[EXERCISE DESCRIPTION]: For the material below, return exactly the lines starting at the one holding "number is 43." and ending at the one holding "number is 18.", counting both as part of the range.

[INPUT MATERIAL]:
┌────────

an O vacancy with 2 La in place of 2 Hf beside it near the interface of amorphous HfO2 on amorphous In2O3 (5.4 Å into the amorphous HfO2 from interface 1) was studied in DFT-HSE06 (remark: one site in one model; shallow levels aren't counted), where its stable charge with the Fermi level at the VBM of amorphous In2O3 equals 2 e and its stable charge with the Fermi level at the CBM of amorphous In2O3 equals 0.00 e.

└────────
┌────────

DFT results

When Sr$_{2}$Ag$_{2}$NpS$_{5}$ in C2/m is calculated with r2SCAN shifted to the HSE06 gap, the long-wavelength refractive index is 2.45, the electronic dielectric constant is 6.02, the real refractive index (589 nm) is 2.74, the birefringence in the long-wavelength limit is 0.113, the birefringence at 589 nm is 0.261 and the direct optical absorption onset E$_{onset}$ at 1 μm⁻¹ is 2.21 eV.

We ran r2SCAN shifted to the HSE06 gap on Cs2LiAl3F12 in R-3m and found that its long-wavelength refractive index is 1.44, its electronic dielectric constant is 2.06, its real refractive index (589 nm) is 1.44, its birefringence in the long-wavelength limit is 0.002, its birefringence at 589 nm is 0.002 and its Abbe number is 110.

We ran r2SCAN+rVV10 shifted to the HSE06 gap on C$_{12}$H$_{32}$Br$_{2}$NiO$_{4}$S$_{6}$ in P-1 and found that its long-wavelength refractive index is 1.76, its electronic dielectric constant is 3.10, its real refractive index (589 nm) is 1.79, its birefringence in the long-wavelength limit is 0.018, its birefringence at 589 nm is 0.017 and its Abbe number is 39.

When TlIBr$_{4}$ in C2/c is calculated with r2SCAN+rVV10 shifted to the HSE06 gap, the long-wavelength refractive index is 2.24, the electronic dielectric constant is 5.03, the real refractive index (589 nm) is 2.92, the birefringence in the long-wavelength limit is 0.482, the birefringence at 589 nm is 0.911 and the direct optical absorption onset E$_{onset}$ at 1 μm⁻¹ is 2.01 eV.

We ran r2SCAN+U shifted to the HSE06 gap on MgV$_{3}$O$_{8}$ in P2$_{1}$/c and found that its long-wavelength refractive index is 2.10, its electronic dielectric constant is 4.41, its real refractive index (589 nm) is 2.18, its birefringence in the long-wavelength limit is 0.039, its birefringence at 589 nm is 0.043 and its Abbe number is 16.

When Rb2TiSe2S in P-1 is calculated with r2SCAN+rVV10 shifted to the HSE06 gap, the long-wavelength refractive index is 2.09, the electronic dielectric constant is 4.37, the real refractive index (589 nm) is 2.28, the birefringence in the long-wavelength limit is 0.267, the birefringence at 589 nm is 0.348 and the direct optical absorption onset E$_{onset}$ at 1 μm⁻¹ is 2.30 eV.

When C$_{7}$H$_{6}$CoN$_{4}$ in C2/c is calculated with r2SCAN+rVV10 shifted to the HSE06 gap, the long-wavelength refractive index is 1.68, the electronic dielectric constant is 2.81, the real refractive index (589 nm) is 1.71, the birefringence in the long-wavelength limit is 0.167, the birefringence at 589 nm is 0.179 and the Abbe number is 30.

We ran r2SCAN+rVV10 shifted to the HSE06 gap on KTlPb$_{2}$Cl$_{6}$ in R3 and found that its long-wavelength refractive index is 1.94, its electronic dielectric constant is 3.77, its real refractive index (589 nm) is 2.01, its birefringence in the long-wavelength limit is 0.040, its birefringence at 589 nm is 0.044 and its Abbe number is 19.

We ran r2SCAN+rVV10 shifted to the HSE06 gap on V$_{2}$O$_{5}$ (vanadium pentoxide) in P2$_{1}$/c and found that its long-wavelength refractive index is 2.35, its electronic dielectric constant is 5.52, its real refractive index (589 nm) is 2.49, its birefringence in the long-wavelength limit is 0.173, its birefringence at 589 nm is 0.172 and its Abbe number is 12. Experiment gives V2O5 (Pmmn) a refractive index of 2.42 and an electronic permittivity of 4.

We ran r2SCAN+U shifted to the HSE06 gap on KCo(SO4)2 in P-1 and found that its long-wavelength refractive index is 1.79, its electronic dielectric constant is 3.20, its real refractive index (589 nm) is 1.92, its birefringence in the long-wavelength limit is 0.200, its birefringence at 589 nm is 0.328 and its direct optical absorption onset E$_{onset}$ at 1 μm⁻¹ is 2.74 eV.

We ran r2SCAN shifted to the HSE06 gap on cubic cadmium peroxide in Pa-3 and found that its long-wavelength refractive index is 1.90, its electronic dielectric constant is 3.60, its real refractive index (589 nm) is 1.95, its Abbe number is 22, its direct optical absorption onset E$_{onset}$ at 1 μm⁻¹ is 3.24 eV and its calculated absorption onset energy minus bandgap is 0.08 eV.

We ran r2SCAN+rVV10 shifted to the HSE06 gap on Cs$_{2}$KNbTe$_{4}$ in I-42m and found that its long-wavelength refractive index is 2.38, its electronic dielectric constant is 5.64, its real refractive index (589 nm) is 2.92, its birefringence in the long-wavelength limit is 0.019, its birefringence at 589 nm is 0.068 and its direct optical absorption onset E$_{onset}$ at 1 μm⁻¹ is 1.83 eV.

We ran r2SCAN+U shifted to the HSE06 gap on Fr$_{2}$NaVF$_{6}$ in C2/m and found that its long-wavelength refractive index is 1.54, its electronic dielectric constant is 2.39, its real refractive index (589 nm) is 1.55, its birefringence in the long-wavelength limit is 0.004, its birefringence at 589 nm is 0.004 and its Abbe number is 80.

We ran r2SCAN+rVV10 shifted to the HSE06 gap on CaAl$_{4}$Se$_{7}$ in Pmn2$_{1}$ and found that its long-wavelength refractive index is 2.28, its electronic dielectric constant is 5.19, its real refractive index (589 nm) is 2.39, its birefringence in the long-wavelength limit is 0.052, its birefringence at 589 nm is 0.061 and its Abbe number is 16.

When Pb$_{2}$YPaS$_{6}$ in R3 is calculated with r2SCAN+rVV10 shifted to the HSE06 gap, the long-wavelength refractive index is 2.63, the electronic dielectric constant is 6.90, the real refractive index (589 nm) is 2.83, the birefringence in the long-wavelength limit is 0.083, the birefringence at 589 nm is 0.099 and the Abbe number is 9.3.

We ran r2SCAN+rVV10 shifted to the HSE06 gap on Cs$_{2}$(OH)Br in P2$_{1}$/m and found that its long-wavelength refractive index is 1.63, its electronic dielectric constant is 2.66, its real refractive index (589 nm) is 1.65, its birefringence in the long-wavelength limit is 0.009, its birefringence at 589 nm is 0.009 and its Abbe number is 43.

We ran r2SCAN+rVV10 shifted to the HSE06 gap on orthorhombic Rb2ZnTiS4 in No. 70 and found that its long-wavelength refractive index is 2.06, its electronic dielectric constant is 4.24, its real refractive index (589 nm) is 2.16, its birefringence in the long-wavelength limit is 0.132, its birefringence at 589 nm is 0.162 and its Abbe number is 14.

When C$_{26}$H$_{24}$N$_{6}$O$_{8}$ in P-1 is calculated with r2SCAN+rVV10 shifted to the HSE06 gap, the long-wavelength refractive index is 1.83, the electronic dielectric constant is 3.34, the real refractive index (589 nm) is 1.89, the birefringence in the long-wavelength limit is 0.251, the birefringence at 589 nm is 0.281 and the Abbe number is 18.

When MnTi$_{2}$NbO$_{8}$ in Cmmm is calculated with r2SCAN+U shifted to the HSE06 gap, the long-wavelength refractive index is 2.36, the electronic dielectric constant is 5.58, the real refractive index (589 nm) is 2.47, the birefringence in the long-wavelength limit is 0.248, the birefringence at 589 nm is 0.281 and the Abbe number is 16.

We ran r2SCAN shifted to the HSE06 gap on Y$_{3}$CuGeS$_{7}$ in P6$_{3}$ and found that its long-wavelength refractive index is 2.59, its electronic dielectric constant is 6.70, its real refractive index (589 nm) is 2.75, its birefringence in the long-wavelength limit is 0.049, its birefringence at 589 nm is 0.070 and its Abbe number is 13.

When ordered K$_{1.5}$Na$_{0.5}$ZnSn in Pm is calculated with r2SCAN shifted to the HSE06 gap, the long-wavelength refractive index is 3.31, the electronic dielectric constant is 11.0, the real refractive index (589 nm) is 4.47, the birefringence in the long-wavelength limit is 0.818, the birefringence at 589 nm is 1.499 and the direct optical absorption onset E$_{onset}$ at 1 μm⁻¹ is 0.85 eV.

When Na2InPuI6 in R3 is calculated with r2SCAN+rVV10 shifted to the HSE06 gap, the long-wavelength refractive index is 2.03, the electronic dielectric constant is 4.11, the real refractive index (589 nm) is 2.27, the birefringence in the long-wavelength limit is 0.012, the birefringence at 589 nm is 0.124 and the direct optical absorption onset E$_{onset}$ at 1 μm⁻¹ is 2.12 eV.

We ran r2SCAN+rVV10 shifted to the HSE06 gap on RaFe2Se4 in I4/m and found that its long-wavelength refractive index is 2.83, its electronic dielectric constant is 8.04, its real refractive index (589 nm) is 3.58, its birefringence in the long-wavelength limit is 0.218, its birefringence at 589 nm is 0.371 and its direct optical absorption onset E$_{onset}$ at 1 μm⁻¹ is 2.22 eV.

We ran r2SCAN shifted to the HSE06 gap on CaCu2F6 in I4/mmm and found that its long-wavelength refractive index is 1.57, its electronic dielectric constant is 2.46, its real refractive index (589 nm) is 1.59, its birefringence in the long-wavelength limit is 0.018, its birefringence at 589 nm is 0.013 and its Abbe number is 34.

└────────

[OUTPUT]:
We ran r2SCAN+rVV10 shifted to the HSE06 gap on Cs$_{2}$(OH)Br in P2$_{1}$/m and found that its long-wavelength refractive index is 1.63, its electronic dielectric constant is 2.66, its real refractive index (589 nm) is 1.65, its birefringence in the long-wavelength limit is 0.009, its birefringence at 589 nm is 0.009 and its Abbe number is 43.

We ran r2SCAN+rVV10 shifted to the HSE06 gap on orthorhombic Rb2ZnTiS4 in No. 70 and found that its long-wavelength refractive index is 2.06, its electronic dielectric constant is 4.24, its real refractive index (589 nm) is 2.16, its birefringence in the long-wavelength limit is 0.132, its birefringence at 589 nm is 0.162 and its Abbe number is 14.

When C$_{26}$H$_{24}$N$_{6}$O$_{8}$ in P-1 is calculated with r2SCAN+rVV10 shifted to the HSE06 gap, the long-wavelength refractive index is 1.83, the electronic dielectric constant is 3.34, the real refractive index (589 nm) is 1.89, the birefringence in the long-wavelength limit is 0.251, the birefringence at 589 nm is 0.281 and the Abbe number is 18.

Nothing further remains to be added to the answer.